- Action item -
From the first line of the records through the line containing "Ir 5.435 1.57 11.596", retype every line exactly and nothing else.

- Record extracts -
Ir 2.712 9.387 9.382
Ir 0.055 1.611 11.631
Ir 2.656 1.609 11.63
Ir 5.479 1.598 11.637
Ir 8.073 1.601 11.639
Ir -1.355 3.912 11.558
Ir 1.357 3.85 11.633
Ir 4.071 3.912 11.561
Ir 6.778 3.859 11.632
Ir -2.646 6.275 11.606
Ir -0.054 6.292 11.634
Ir 2.764 6.29 11.63
Ir 5.357 6.279 11.607
Ir -1.337 8.542 11.621
Ir 4.05 8.537 11.623
Ir -4.064 8.602 11.624
Ir 1.357 8.609 11.558
O 4.063 0.779 12.835
O 9.49 0.777 12.831
O 1.356 5.479 12.839
O 6.777 5.514 12.876
H 6.771 6.957 14.162
Br -4.069 8.411 14.238

A slab (BrHIr64O4), relaxed in r2SCAN+rVV10 with the first 32 atoms held:
70
Lattice="10.8437 0 0 -5.4218 9.3909 0 0 0 25" pbc="T T F"
Ir 0 1.565 5
Ir 2.711 1.565 5
Ir 5.422 1.565 5
Ir 8.133 1.565 5
Ir -1.355 3.913 5
Ir 1.355 3.913 5
Ir 4.066 3.913 5
Ir 6.777 3.913 5
Ir -2.711 6.261 5
Ir 0 6.261 5
Ir 2.711 6.261 5
Ir 5.422 6.261 5
Ir -4.066 8.608 5
Ir -1.355 8.608 5
Ir 1.355 8.608 5
Ir 4.066 8.608 5
Ir 1.355 0.783 7.213
Ir 4.066 0.783 7.213
Ir 6.777 0.783 7.213
Ir 9.488 0.783 7.213
Ir 0 3.13 7.213
Ir 2.711 3.13 7.213
Ir 5.422 3.13 7.213
Ir 8.133 3.13 7.213
Ir -1.355 5.478 7.213
Ir 1.355 5.478 7.213
Ir 4.066 5.478 7.213
Ir 6.777 5.478 7.213
Ir -2.711 7.826 7.213
Ir 0 7.826 7.213
Ir 2.711 7.826 7.213
Ir 5.422 7.826 7.213
Ir 1.355 2.348 9.406
Ir 4.076 2.348 9.38
Ir 6.769 2.337 9.426
Ir 9.48 2.351 9.379
Ir -2.709 4.695 9.381
Ir -0.007 4.701 9.379
Ir 2.714 4.697 9.376
Ir 5.425 4.692 9.386
Ir -4.062 7.042 9.386
Ir 1.361 7.048 9.406
Ir 4.071 7.041 9.396
Ir -1.351 7.056 9.426
Ir -2.706 9.383 9.38
Ir 0.021 9.379 9.4
Ir 2.71 9.384 9.406
Ir 5.422 9.388 9.376
Ir 2.643 1.604 11.523
Ir 0.032 1.602 11.628
Ir 5.435 1.57 11.596
Ir 8.1 1.614 11.632
Ir 6.767 3.85 11.638
Ir -1.364 3.918 11.563
Ir 1.339 3.867 11.627
Ir 4.062 3.882 11.557
Ir -2.662 6.301 11.638
Ir -0.058 6.265 11.632
Ir 2.785 6.26 11.625
Ir 5.373 6.289 11.637
Ir 4.104 8.545 11.625
Ir -4.042 8.627 11.557
Ir -1.353 8.595 11.596
Ir 1.376 8.597 11.621
O 9.496 0.776 12.846
O 1.365 5.474 12.845
O 6.777 5.478 12.845
O 4.367 0.609 13.167
H 5.025 0.229 13.802
Br 1.477 8.538 14.098

A slab (BrHIr64O4), relaxed in rev-vdW-DF2 with the first 32 atoms held:
70
Lattice="10.9141 0 0 -5.4571 9.4519 0 0 0 25.1625" pbc="T T F"
Ir 0 1.575 5.032
Ir 2.729 1.575 5.032
Ir 5.457 1.575 5.032
Ir 8.186 1.575 5.032
Ir -1.364 3.938 5.032
Ir 1.364 3.938 5.032
Ir 4.092 3.938 5.032
Ir 6.821 3.938 5.032
Ir -2.729 6.302 5.032
Ir 0 6.302 5.032
Ir 2.729 6.302 5.032
Ir 5.457 6.302 5.032
Ir -4.092 8.664 5.032
Ir -1.364 8.664 5.032
Ir 1.364 8.664 5.032
Ir 4.092 8.664 5.032
Ir 1.364 0.788 7.26
Ir 4.092 0.788 7.26
Ir 6.821 0.788 7.26
Ir 9.55 0.788 7.26
Ir 0 3.15 7.26
Ir 2.729 3.15 7.26
Ir 5.457 3.15 7.26
Ir 8.186 3.15 7.26
Ir -1.364 5.514 7.26
Ir 1.364 5.514 7.26
Ir 4.092 5.514 7.26
Ir 6.821 5.514 7.26
Ir -2.729 7.877 7.26
Ir 0 7.877 7.26
Ir 2.729 7.877 7.26
Ir 5.457 7.877 7.26
Ir -1.357 2.359 9.443
Ir 4.094 2.358 9.439
Ir -2.722 4.73 9.438
Ir 0.001 4.723 9.448
Ir 2.733 4.723 9.444
Ir 5.455 4.727 9.442
Ir 1.367 7.081 9.448
Ir 0.001 9.435 9.435
Ir 2.736 9.435 9.442
Ir 6.824 2.348 9.465
Ir 1.369 2.36 9.464
Ir -4.091 7.109 9.469
Ir -1.374 7.08 9.491
Ir 4.109 7.081 9.494
Ir -5.447 9.448 9.459
Ir -2.733 9.448 9.465
Ir -1.397 3.949 11.631
Ir 4.125 3.945 11.633
Ir 6.82 3.855 11.593
Ir 1.365 8.651 11.636
Ir 0.031 1.639 11.696
Ir 2.693 1.636 11.697
Ir 5.498 1.573 11.7
Ir 8.14 1.579 11.704
Ir 1.366 3.888 11.709
Ir -2.725 6.309 11.678
Ir -0.059 6.321 11.72
Ir 2.787 6.316 11.709
Ir 5.458 6.302 11.671
Ir -1.332 8.622 11.696
Ir 4.064 8.617 11.699
Ir -4.091 8.686 11.696
O 4.089 0.799 12.946
O 9.55 0.799 12.94
O 1.365 5.507 12.938
O 6.825 5.911 13.277
H 6.821 6.705 13.888
Br -4.107 8.852 14.183

A slab (BrHIr64O4), relaxed in vdW-DF2 with the first 32 atoms held:
70
Lattice="11.2731 0 0 -5.6365 9.7628 0 0 0 25.99" pbc="T T F"
Ir 0 1.627 5.198
Ir 2.818 1.627 5.198
Ir 5.637 1.627 5.198
Ir 8.455 1.627 5.198
Ir -1.409 4.068 5.198
Ir 1.409 4.068 5.198
Ir 4.227 4.068 5.198
Ir 7.045 4.068 5.198
Ir -2.818 6.509 5.198
Ir 0 6.509 5.198
Ir 2.818 6.509 5.198
Ir 5.637 6.509 5.198
Ir -4.227 8.949 5.198
Ir -1.409 8.949 5.198
Ir 1.409 8.949 5.198
Ir 4.227 8.949 5.198
Ir 1.409 0.814 7.499
Ir 4.227 0.814 7.499
Ir 7.045 0.814 7.499
Ir 9.864 0.814 7.499
Ir 0 3.254 7.499
Ir 2.818 3.254 7.499
Ir 5.637 3.254 7.499
Ir 8.455 3.254 7.499
Ir -1.409 5.695 7.499
Ir 1.409 5.695 7.499
Ir 4.227 5.695 7.499
Ir 7.045 5.695 7.499
Ir -2.818 8.136 7.499
Ir 0 8.136 7.499
Ir 2.818 8.136 7.499
Ir 5.637 8.136 7.499
Ir -1.407 2.441 9.745
Ir 4.229 2.442 9.744
Ir -2.81 4.877 9.738
Ir 0.001 4.88 9.744
Ir 2.825 4.877 9.74
Ir 5.636 4.878 9.742
Ir 1.411 7.323 9.745
Ir 0.008 9.759 9.74
Ir 2.818 9.761 9.745
Ir 1.409 2.44 9.769
Ir 7.046 2.442 9.774
Ir -4.226 7.324 9.752
Ir -1.41 7.323 9.766
Ir 4.229 7.323 9.765
Ir -5.627 9.757 9.75
Ir -2.821 9.76 9.757
Ir -1.408 4.066 12.004
Ir 4.231 4.066 12.005
Ir -4.225 8.947 12.042
Ir 1.411 8.951 12.003
Ir 0.094 1.694 12.108
Ir 2.717 1.697 12.108
Ir 5.731 1.688 12.115
Ir 8.35 1.693 12.116
Ir 1.409 3.97 12.112
Ir 7.045 3.973 12.117
Ir -2.72 6.55 12.094
Ir -0.095 6.562 12.113
Ir 2.904 6.557 12.11
Ir 5.53 6.555 12.095
Ir -1.4 8.835 12.102
Ir 4.217 8.833 12.102
O 4.222 0.811 13.234
O 9.864 0.81 13.231
O 1.407 5.699 13.259
O 7.043 5.718 13.271
H 7.038 7.331 15.042
Br -4.219 8.775 15.129

A slab (BrHIr64O4), relaxed in RPBE with the first 32 atoms held:
70
Lattice="10.9911 0 0 -5.4956 9.5186 0 0 0 25.34" pbc="T T F"
Ir 0 1.586 5.068
Ir 2.748 1.586 5.068
Ir 5.496 1.586 5.068
Ir 8.244 1.586 5.068
Ir -1.373 3.966 5.068
Ir 1.373 3.966 5.068
Ir 4.121 3.966 5.068
Ir 6.869 3.966 5.068
Ir -2.748 6.346 5.068
Ir 0 6.346 5.068
Ir 2.748 6.346 5.068
Ir 5.496 6.346 5.068
Ir -4.121 8.725 5.068
Ir -1.373 8.725 5.068
Ir 1.373 8.725 5.068
Ir 4.121 8.725 5.068
Ir 1.373 0.794 7.311
Ir 4.121 0.794 7.311
Ir 6.869 0.794 7.311
Ir 9.617 0.794 7.311
Ir 0 3.173 7.311
Ir 2.748 3.173 7.311
Ir 5.496 3.173 7.311
Ir 8.244 3.173 7.311
Ir -1.373 5.553 7.311
Ir 1.373 5.553 7.311
Ir 4.121 5.553 7.311
Ir 6.869 5.553 7.311
Ir -2.748 7.932 7.311
Ir 0 7.932 7.311
Ir 2.748 7.932 7.311
Ir 5.496 7.932 7.311
Ir -1.369 2.381 9.506
Ir 1.378 2.375 9.53
Ir 4.125 2.382 9.505
Ir 6.874 2.379 9.534
Ir -2.74 4.755 9.501
Ir 0.002 4.755 9.506
Ir 2.754 4.755 9.503
Ir 5.495 4.755 9.504
Ir -4.118 7.144 9.518
Ir -1.372 7.138 9.53
Ir 1.378 7.14 9.506
Ir 4.128 7.137 9.529
Ir -5.485 9.512 9.517
Ir -2.751 9.512 9.523
Ir 0.007 9.514 9.501
Ir 2.749 9.515 9.506
Ir -1.373 3.966 11.707
Ir 4.125 3.965 11.709
Ir 1.376 8.725 11.708
Ir 0.052 1.63 11.783
Ir 2.696 1.629 11.784
Ir 5.551 1.618 11.788
Ir 8.186 1.621 11.79
Ir 1.375 3.908 11.787
Ir 6.87 3.909 11.785
Ir -2.688 6.364 11.77
Ir -0.051 6.376 11.79
Ir 2.798 6.374 11.786
Ir 5.435 6.366 11.771
Ir -4.12 8.722 11.775
Ir -1.359 8.662 11.777
Ir 4.108 8.659 11.778
O 4.124 0.794 13.017
O 9.615 0.793 13.015
O 1.375 5.553 13.026
O 6.87 5.564 13.04
Br -4.12 8.646 14.62
H -4.125 7.203 14.661

A slab (BrHIr64O4), relaxed in rev-vdW-DF2 with the first 32 atoms held:
70
Lattice="10.9141 0 0 -5.4571 9.4519 0 0 0 25.1625" pbc="T T F"
Ir 0 1.575 5.032
Ir 2.729 1.575 5.032
Ir 5.457 1.575 5.032
Ir 8.186 1.575 5.032
Ir -1.364 3.938 5.032
Ir 1.364 3.938 5.032
Ir 4.092 3.938 5.032
Ir 6.821 3.938 5.032
Ir -2.729 6.302 5.032
Ir 0 6.302 5.032
Ir 2.729 6.302 5.032
Ir 5.457 6.302 5.032
Ir -4.092 8.664 5.032
Ir -1.364 8.664 5.032
Ir 1.364 8.664 5.032
Ir 4.092 8.664 5.032
Ir 1.364 0.788 7.26
Ir 4.092 0.788 7.26
Ir 6.821 0.788 7.26
Ir 9.55 0.788 7.26
Ir 0 3.15 7.26
Ir 2.729 3.15 7.26
Ir 5.457 3.15 7.26
Ir 8.186 3.15 7.26
Ir -1.364 5.514 7.26
Ir 1.364 5.514 7.26
Ir 4.092 5.514 7.26
Ir 6.821 5.514 7.26
Ir -2.729 7.877 7.26
Ir 0 7.877 7.26
Ir 2.729 7.877 7.26
Ir 5.457 7.877 7.26
Ir 9.552 2.35 9.444
Ir 4.094 2.372 9.434
Ir 0 4.721 9.44
Ir 2.731 4.726 9.432
Ir 5.463 4.727 9.437
Ir 8.189 4.713 9.433
Ir -4.091 7.088 9.443
Ir 1.367 7.093 9.448
Ir -5.452 9.445 9.445
Ir 5.463 0.006 9.461
Ir 1.376 2.348 9.492
Ir 6.819 2.353 9.492
Ir -1.361 7.07 9.467
Ir 4.098 7.089 9.467
Ir -2.712 9.442 9.487
Ir 2.713 9.437 9.483
Ir -1.369 3.915 11.638
Ir 4.092 3.968 11.597
Ir -1.384 8.609 11.639
Ir -4.071 8.667 11.643
Ir 0.052 1.591 11.707
Ir 2.734 1.596 11.683
Ir 5.437 1.649 11.667
Ir 8.134 1.605 11.71
Ir 1.356 3.885 11.699
Ir 6.838 3.904 11.706
Ir -0.034 6.234 11.66
Ir -2.708 6.285 11.684
Ir 2.779 6.329 11.702
Ir 5.415 6.342 11.716
Ir 4.096 8.606 11.712
Ir 1.344 8.686 11.677
O 9.552 0.782 12.944
O 1.405 5.49 12.952
O 6.807 5.518 12.965
O 4.059 1.736 13.354
H 4.118 0.891 13.856
Br 0.011 8.341 13.872

A slab (BrHIr64O4), relaxed in vdW-DF2 with the first 32 atoms held:
70
Lattice="11.2731 0 0 -5.6365 9.7628 0 0 0 25.99" pbc="T T F"
Ir 0 1.627 5.198
Ir 2.818 1.627 5.198
Ir 5.637 1.627 5.198
Ir 8.455 1.627 5.198
Ir -1.409 4.068 5.198
Ir 1.409 4.068 5.198
Ir 4.227 4.068 5.198
Ir 7.045 4.068 5.198
Ir -2.818 6.509 5.198
Ir 0 6.509 5.198
Ir 2.818 6.509 5.198
Ir 5.637 6.509 5.198
Ir -4.227 8.949 5.198
Ir -1.409 8.949 5.198
Ir 1.409 8.949 5.198
Ir 4.227 8.949 5.198
Ir 1.409 0.814 7.499
Ir 4.227 0.814 7.499
Ir 7.045 0.814 7.499
Ir 9.864 0.814 7.499
Ir 0 3.254 7.499
Ir 2.818 3.254 7.499
Ir 5.637 3.254 7.499
Ir 8.455 3.254 7.499
Ir -1.409 5.695 7.499
Ir 1.409 5.695 7.499
Ir 4.227 5.695 7.499
Ir 7.045 5.695 7.499
Ir -2.818 8.136 7.499
Ir 0 8.136 7.499
Ir 2.818 8.136 7.499
Ir 5.637 8.136 7.499
Ir 2.816 0.002 9.749
Ir 4.229 2.449 9.733
Ir 0.004 4.865 9.741
Ir 2.819 4.886 9.733
Ir 5.641 4.884 9.735
Ir 8.461 4.862 9.735
Ir -1.41 7.297 9.749
Ir 7.043 7.316 9.74
Ir 5.635 9.759 9.744
Ir 1.426 2.428 9.809
Ir 7.032 2.428 9.798
Ir 9.864 2.429 9.754
Ir 1.409 7.33 9.776
Ir 4.223 7.33 9.771
Ir 0.02 9.76 9.774
Ir 2.806 9.754 9.787
Ir -1.403 4.044 12.01
Ir 4.224 4.099 11.972
Ir -1.45 8.852 11.955
Ir -4.189 8.956 12.009
Ir 2.83 1.644 12.089
Ir 0.14 1.667 12.125
Ir 5.628 1.712 12.056
Ir 8.329 1.706 12.113
Ir 1.409 3.963 12.121
Ir 7.056 4.003 12.114
Ir -2.755 6.523 12.103
Ir -0.116 6.521 12.091
Ir 2.918 6.559 12.109
Ir 5.559 6.568 12.124
Ir 4.243 8.836 12.106
Ir 1.36 8.964 12.101
O 9.864 0.825 13.201
O 1.417 5.693 13.241
O 7.032 5.703 13.303
O 4.259 1.63 13.781
H 4.359 0.78 14.257
Br 1.154 8.983 14.643

A slab (BrHIr64O4), relaxed in RPBE with the first 32 atoms held:
70
Lattice="10.9911 0 0 -5.4956 9.5186 0 0 0 25.34" pbc="T T F"
Ir 0 1.586 5.068
Ir 2.748 1.586 5.068
Ir 5.496 1.586 5.068
Ir 8.244 1.586 5.068
Ir -1.373 3.966 5.068
Ir 1.373 3.966 5.068
Ir 4.121 3.966 5.068
Ir 6.869 3.966 5.068
Ir -2.748 6.346 5.068
Ir 0 6.346 5.068
Ir 2.748 6.346 5.068
Ir 5.496 6.346 5.068
Ir -4.121 8.725 5.068
Ir -1.373 8.725 5.068
Ir 1.373 8.725 5.068
Ir 4.121 8.725 5.068
Ir 1.373 0.794 7.311
Ir 4.121 0.794 7.311
Ir 6.869 0.794 7.311
Ir 9.617 0.794 7.311
Ir 0 3.173 7.311
Ir 2.748 3.173 7.311
Ir 5.496 3.173 7.311
Ir 8.244 3.173 7.311
Ir -1.373 5.553 7.311
Ir 1.373 5.553 7.311
Ir 4.121 5.553 7.311
Ir 6.869 5.553 7.311
Ir -2.748 7.932 7.311
Ir 0 7.932 7.311
Ir 2.748 7.932 7.311
Ir 5.496 7.932 7.311
Ir 5.502 0.006 9.527
Ir 4.123 2.389 9.499
Ir 9.619 2.366 9.507
Ir 8.247 4.747 9.495
Ir 0 4.753 9.502
Ir 2.751 4.76 9.493
Ir 5.501 4.76 9.499
Ir -4.12 7.138 9.505
Ir -1.37 7.12 9.534
Ir 1.377 7.144 9.512
Ir 4.127 7.139 9.533
Ir -5.49 9.512 9.508
Ir 2.73 9.503 9.55
Ir 1.387 2.363 9.559
Ir 6.866 2.369 9.56
Ir -2.729 9.508 9.554
Ir 5.472 1.669 11.747
Ir -1.378 3.944 11.712
Ir 4.122 4 11.669
Ir -0.032 6.276 11.739
Ir -4.098 8.73 11.719
Ir -1.39 8.664 11.722
Ir 0.052 1.603 11.789
Ir 2.755 1.61 11.764
Ir 8.195 1.617 11.791
Ir 1.363 3.913 11.778
Ir 6.89 3.933 11.786
Ir -2.728 6.328 11.764
Ir 2.799 6.375 11.784
Ir 5.453 6.389 11.798
Ir 1.349 8.749 11.761
Ir 4.125 8.668 11.794
O 9.622 0.787 13.04
O 1.417 5.524 13.044
O 6.855 5.557 13.059
O 4.069 1.759 13.467
H 4.133 0.902 13.938
Br 0.022 8.425 13.994

A slab (Ir64O4), relaxed in r2SCAN+rVV10 with the first 32 atoms held:
68
Lattice="10.8437 0 0 -5.4218 9.3909 0 0 0 25" pbc="T T F"
Ir 0 1.565 5
Ir 2.711 1.565 5
Ir 5.422 1.565 5
Ir 8.133 1.565 5
Ir -1.355 3.913 5
Ir 1.355 3.913 5
Ir 4.066 3.913 5
Ir 6.777 3.913 5
Ir -2.711 6.261 5
Ir 0 6.261 5
Ir 2.711 6.261 5
Ir 5.422 6.261 5
Ir -4.066 8.608 5
Ir -1.355 8.608 5
Ir 1.355 8.608 5
Ir 4.066 8.608 5
Ir 1.355 0.783 7.213
Ir 4.066 0.783 7.213
Ir 6.777 0.783 7.213
Ir 9.488 0.783 7.213
Ir 0 3.13 7.213
Ir 2.711 3.13 7.213
Ir 5.422 3.13 7.213
Ir 8.133 3.13 7.213
Ir -1.355 5.478 7.213
Ir 1.355 5.478 7.213
Ir 4.066 5.478 7.213
Ir 6.777 5.478 7.213
Ir -2.711 7.826 7.213
Ir 0 7.826 7.213
Ir 2.711 7.826 7.213
Ir 5.422 7.826 7.213
Ir 2.711 0.003 9.398
Ir 5.431 0.005 9.391
Ir -1.352 2.343 9.388
Ir 1.357 2.348 9.422
Ir 6.784 2.348 9.415
Ir 4.069 2.351 9.353
Ir 0.01 4.686 9.375
Ir 2.723 4.686 9.395
Ir 5.418 4.687 9.399
Ir 8.135 4.686 9.371
Ir -4.064 7.042 9.381
Ir -1.352 7.026 9.397
Ir 1.362 7.043 9.387
Ir 4.072 7.042 9.405
Ir -5.417 9.386 9.381
Ir 2.715 9.384 9.38
Ir -1.356 8.559 11.548
Ir 2.686 1.539 11.629
Ir 5.444 1.547 11.627
Ir 0.038 1.584 11.624
Ir 8.09 1.584 11.631
Ir -1.354 3.905 11.567
Ir 1.316 3.886 11.616
Ir 4.071 3.88 11.606
Ir 6.819 3.892 11.614
Ir -2.67 6.269 11.625
Ir -0.044 6.278 11.63
Ir 2.757 6.286 11.63
Ir 5.37 6.28 11.633
Ir 4.065 8.546 11.636
Ir -4.032 8.621 11.56
Ir 1.322 8.624 11.563
O 9.489 0.767 12.863
O 4.061 2.31 12.911
O 1.362 5.494 12.87
O 6.772 5.495 12.875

- Exercise response -
Ir 2.712 9.387 9.382
Ir 0.055 1.611 11.631
Ir 2.656 1.609 11.63
Ir 5.479 1.598 11.637
Ir 8.073 1.601 11.639
Ir -1.355 3.912 11.558
Ir 1.357 3.85 11.633
Ir 4.071 3.912 11.561
Ir 6.778 3.859 11.632
Ir -2.646 6.275 11.606
Ir -0.054 6.292 11.634
Ir 2.764 6.29 11.63
Ir 5.357 6.279 11.607
Ir -1.337 8.542 11.621
Ir 4.05 8.537 11.623
Ir -4.064 8.602 11.624
Ir 1.357 8.609 11.558
O 4.063 0.779 12.835
O 9.49 0.777 12.831
O 1.356 5.479 12.839
O 6.777 5.514 12.876
H 6.771 6.957 14.162
Br -4.069 8.411 14.238

A slab (BrHIr64O4), relaxed in r2SCAN+rVV10 with the first 32 atoms held:
70
Lattice="10.8437 0 0 -5.4218 9.3909 0 0 0 25" pbc="T T F"
Ir 0 1.565 5
Ir 2.711 1.565 5
Ir 5.422 1.565 5
Ir 8.133 1.565 5
Ir -1.355 3.913 5
Ir 1.355 3.913 5
Ir 4.066 3.913 5
Ir 6.777 3.913 5
Ir -2.711 6.261 5
Ir 0 6.261 5
Ir 2.711 6.261 5
Ir 5.422 6.261 5
Ir -4.066 8.608 5
Ir -1.355 8.608 5
Ir 1.355 8.608 5
Ir 4.066 8.608 5
Ir 1.355 0.783 7.213
Ir 4.066 0.783 7.213
Ir 6.777 0.783 7.213
Ir 9.488 0.783 7.213
Ir 0 3.13 7.213
Ir 2.711 3.13 7.213
Ir 5.422 3.13 7.213
Ir 8.133 3.13 7.213
Ir -1.355 5.478 7.213
Ir 1.355 5.478 7.213
Ir 4.066 5.478 7.213
Ir 6.777 5.478 7.213
Ir -2.711 7.826 7.213
Ir 0 7.826 7.213
Ir 2.711 7.826 7.213
Ir 5.422 7.826 7.213
Ir 1.355 2.348 9.406
Ir 4.076 2.348 9.38
Ir 6.769 2.337 9.426
Ir 9.48 2.351 9.379
Ir -2.709 4.695 9.381
Ir -0.007 4.701 9.379
Ir 2.714 4.697 9.376
Ir 5.425 4.692 9.386
Ir -4.062 7.042 9.386
Ir 1.361 7.048 9.406
Ir 4.071 7.041 9.396
Ir -1.351 7.056 9.426
Ir -2.706 9.383 9.38
Ir 0.021 9.379 9.4
Ir 2.71 9.384 9.406
Ir 5.422 9.388 9.376
Ir 2.643 1.604 11.523
Ir 0.032 1.602 11.628
Ir 5.435 1.57 11.596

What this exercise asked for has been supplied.